Task to complete:
The full set of entries has to be output exactly.

Extracted data:
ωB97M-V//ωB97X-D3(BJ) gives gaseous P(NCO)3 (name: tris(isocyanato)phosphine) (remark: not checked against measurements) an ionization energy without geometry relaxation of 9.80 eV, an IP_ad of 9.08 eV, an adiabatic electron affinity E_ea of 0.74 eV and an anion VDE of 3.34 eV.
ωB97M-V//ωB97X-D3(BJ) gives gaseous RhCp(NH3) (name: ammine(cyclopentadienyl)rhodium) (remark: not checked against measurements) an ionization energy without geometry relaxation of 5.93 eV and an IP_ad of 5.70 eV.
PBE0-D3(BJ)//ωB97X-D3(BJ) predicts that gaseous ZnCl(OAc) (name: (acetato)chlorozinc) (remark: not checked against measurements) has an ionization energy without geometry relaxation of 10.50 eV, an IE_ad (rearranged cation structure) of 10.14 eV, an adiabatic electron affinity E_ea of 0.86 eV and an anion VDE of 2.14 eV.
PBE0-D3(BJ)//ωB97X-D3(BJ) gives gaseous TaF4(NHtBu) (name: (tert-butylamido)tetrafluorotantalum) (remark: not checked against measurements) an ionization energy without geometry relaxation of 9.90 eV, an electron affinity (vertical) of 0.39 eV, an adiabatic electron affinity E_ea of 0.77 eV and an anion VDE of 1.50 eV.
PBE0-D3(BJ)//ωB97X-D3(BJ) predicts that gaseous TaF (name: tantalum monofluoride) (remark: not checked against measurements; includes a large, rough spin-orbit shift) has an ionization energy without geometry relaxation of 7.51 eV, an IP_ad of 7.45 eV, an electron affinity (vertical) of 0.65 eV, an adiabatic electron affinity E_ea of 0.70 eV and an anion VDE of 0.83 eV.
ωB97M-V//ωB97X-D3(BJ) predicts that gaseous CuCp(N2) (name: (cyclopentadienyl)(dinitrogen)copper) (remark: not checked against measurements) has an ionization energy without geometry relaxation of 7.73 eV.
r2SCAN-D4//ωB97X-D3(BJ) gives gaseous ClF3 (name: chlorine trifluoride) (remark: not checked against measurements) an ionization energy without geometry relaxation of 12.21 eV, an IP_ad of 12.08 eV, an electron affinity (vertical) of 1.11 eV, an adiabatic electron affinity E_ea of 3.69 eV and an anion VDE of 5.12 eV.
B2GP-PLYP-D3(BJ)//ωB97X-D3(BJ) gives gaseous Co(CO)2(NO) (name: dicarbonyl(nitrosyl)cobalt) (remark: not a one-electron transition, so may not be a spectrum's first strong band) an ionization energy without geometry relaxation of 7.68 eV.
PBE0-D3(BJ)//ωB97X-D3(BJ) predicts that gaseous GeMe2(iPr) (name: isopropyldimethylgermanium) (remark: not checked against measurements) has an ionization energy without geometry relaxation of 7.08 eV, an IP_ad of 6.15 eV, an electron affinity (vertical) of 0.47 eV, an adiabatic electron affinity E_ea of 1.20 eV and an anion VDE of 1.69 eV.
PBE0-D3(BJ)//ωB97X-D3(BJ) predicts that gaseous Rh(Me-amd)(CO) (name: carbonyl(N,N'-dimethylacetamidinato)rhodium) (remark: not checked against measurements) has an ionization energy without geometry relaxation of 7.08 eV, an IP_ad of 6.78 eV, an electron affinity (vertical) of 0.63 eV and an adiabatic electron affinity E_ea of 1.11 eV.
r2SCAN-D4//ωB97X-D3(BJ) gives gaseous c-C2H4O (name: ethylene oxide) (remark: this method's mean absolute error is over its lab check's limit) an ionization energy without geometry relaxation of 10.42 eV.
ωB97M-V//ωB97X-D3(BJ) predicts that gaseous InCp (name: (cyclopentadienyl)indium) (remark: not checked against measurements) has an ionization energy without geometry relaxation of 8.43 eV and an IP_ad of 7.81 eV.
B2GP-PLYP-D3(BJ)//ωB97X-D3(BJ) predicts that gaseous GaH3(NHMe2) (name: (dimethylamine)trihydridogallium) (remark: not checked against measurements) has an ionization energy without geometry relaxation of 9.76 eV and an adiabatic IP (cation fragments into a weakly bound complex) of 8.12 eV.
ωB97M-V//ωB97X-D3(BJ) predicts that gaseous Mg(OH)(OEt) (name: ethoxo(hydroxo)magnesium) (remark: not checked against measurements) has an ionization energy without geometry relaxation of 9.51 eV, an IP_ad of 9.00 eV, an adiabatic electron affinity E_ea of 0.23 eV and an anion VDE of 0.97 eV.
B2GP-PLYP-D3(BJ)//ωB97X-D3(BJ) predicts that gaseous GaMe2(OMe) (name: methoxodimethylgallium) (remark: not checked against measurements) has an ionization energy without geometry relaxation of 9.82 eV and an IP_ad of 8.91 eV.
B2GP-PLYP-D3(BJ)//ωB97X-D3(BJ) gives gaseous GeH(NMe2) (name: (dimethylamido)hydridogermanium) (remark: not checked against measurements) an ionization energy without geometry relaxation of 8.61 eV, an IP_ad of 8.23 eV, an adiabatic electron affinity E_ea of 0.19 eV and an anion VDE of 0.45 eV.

Finished task:
ωB97M-V//ωB97X-D3(BJ) gives gaseous P(NCO)3 (name: tris(isocyanato)phosphine) (remark: not checked against measurements) an ionization energy without geometry relaxation of 9.80 eV, an IP_ad of 9.08 eV, an adiabatic electron affinity E_ea of 0.74 eV and an anion VDE of 3.34 eV.
ωB97M-V//ωB97X-D3(BJ) gives gaseous RhCp(NH3) (name: ammine(cyclopentadienyl)rhodium) (remark: not checked against measurements) an ionization energy without geometry relaxation of 5.93 eV and an IP_ad of 5.70 eV.
PBE0-D3(BJ)//ωB97X-D3(BJ) predicts that gaseous ZnCl(OAc) (name: (acetato)chlorozinc) (remark: not checked against measurements) has an ionization energy without geometry relaxation of 10.50 eV, an IE_ad (rearranged cation structure) of 10.14 eV, an adiabatic electron affinity E_ea of 0.86 eV and an anion VDE of 2.14 eV.
PBE0-D3(BJ)//ωB97X-D3(BJ) gives gaseous TaF4(NHtBu) (name: (tert-butylamido)tetrafluorotantalum) (remark: not checked against measurements) an ionization energy without geometry relaxation of 9.90 eV, an electron affinity (vertical) of 0.39 eV, an adiabatic electron affinity E_ea of 0.77 eV and an anion VDE of 1.50 eV.
PBE0-D3(BJ)//ωB97X-D3(BJ) predicts that gaseous TaF (name: tantalum monofluoride) (remark: not checked against measurements; includes a large, rough spin-orbit shift) has an ionization energy without geometry relaxation of 7.51 eV, an IP_ad of 7.45 eV, an electron affinity (vertical) of 0.65 eV, an adiabatic electron affinity E_ea of 0.70 eV and an anion VDE of 0.83 eV.
ωB97M-V//ωB97X-D3(BJ) predicts that gaseous CuCp(N2) (name: (cyclopentadienyl)(dinitrogen)copper) (remark: not checked against measurements) has an ionization energy without geometry relaxation of 7.73 eV.
r2SCAN-D4//ωB97X-D3(BJ) gives gaseous ClF3 (name: chlorine trifluoride) (remark: not checked against measurements) an ionization energy without geometry relaxation of 12.21 eV, an IP_ad of 12.08 eV, an electron affinity (vertical) of 1.11 eV, an adiabatic electron affinity E_ea of 3.69 eV and an anion VDE of 5.12 eV.
B2GP-PLYP-D3(BJ)//ωB97X-D3(BJ) gives gaseous Co(CO)2(NO) (name: dicarbonyl(nitrosyl)cobalt) (remark: not a one-electron transition, so may not be a spectrum's first strong band) an ionization energy without geometry relaxation of 7.68 eV.
PBE0-D3(BJ)//ωB97X-D3(BJ) predicts that gaseous GeMe2(iPr) (name: isopropyldimethylgermanium) (remark: not checked against measurements) has an ionization energy without geometry relaxation of 7.08 eV, an IP_ad of 6.15 eV, an electron affinity (vertical) of 0.47 eV, an adiabatic electron affinity E_ea of 1.20 eV and an anion VDE of 1.69 eV.
PBE0-D3(BJ)//ωB97X-D3(BJ) predicts that gaseous Rh(Me-amd)(CO) (name: carbonyl(N,N'-dimethylacetamidinato)rhodium) (remark: not checked against measurements) has an ionization energy without geometry relaxation of 7.08 eV, an IP_ad of 6.78 eV, an electron affinity (vertical) of 0.63 eV and an adiabatic electron affinity E_ea of 1.11 eV.
r2SCAN-D4//ωB97X-D3(BJ) gives gaseous c-C2H4O (name: ethylene oxide) (remark: this method's mean absolute error is over its lab check's limit) an ionization energy without geometry relaxation of 10.42 eV.
ωB97M-V//ωB97X-D3(BJ) predicts that gaseous InCp (name: (cyclopentadienyl)indium) (remark: not checked against measurements) has an ionization energy without geometry relaxation of 8.43 eV and an IP_ad of 7.81 eV.
B2GP-PLYP-D3(BJ)//ωB97X-D3(BJ) predicts that gaseous GaH3(NHMe2) (name: (dimethylamine)trihydridogallium) (remark: not checked against measurements) has an ionization energy without geometry relaxation of 9.76 eV and an adiabatic IP (cation fragments into a weakly bound complex) of 8.12 eV.
ωB97M-V//ωB97X-D3(BJ) predicts that gaseous Mg(OH)(OEt) (name: ethoxo(hydroxo)magnesium) (remark: not checked against measurements) has an ionization energy without geometry relaxation of 9.51 eV, an IP_ad of 9.00 eV, an adiabatic electron affinity E_ea of 0.23 eV and an anion VDE of 0.97 eV.
B2GP-PLYP-D3(BJ)//ωB97X-D3(BJ) predicts that gaseous GaMe2(OMe) (name: methoxodimethylgallium) (remark: not checked against measurements) has an ionization energy without geometry relaxation of 9.82 eV and an IP_ad of 8.91 eV.
B2GP-PLYP-D3(BJ)//ωB97X-D3(BJ) gives gaseous GeH(NMe2) (name: (dimethylamido)hydridogermanium) (remark: not checked against measurements) an ionization energy without geometry relaxation of 8.61 eV, an IP_ad of 8.23 eV, an adiabatic electron affinity E_ea of 0.19 eV and an anion VDE of 0.45 eV.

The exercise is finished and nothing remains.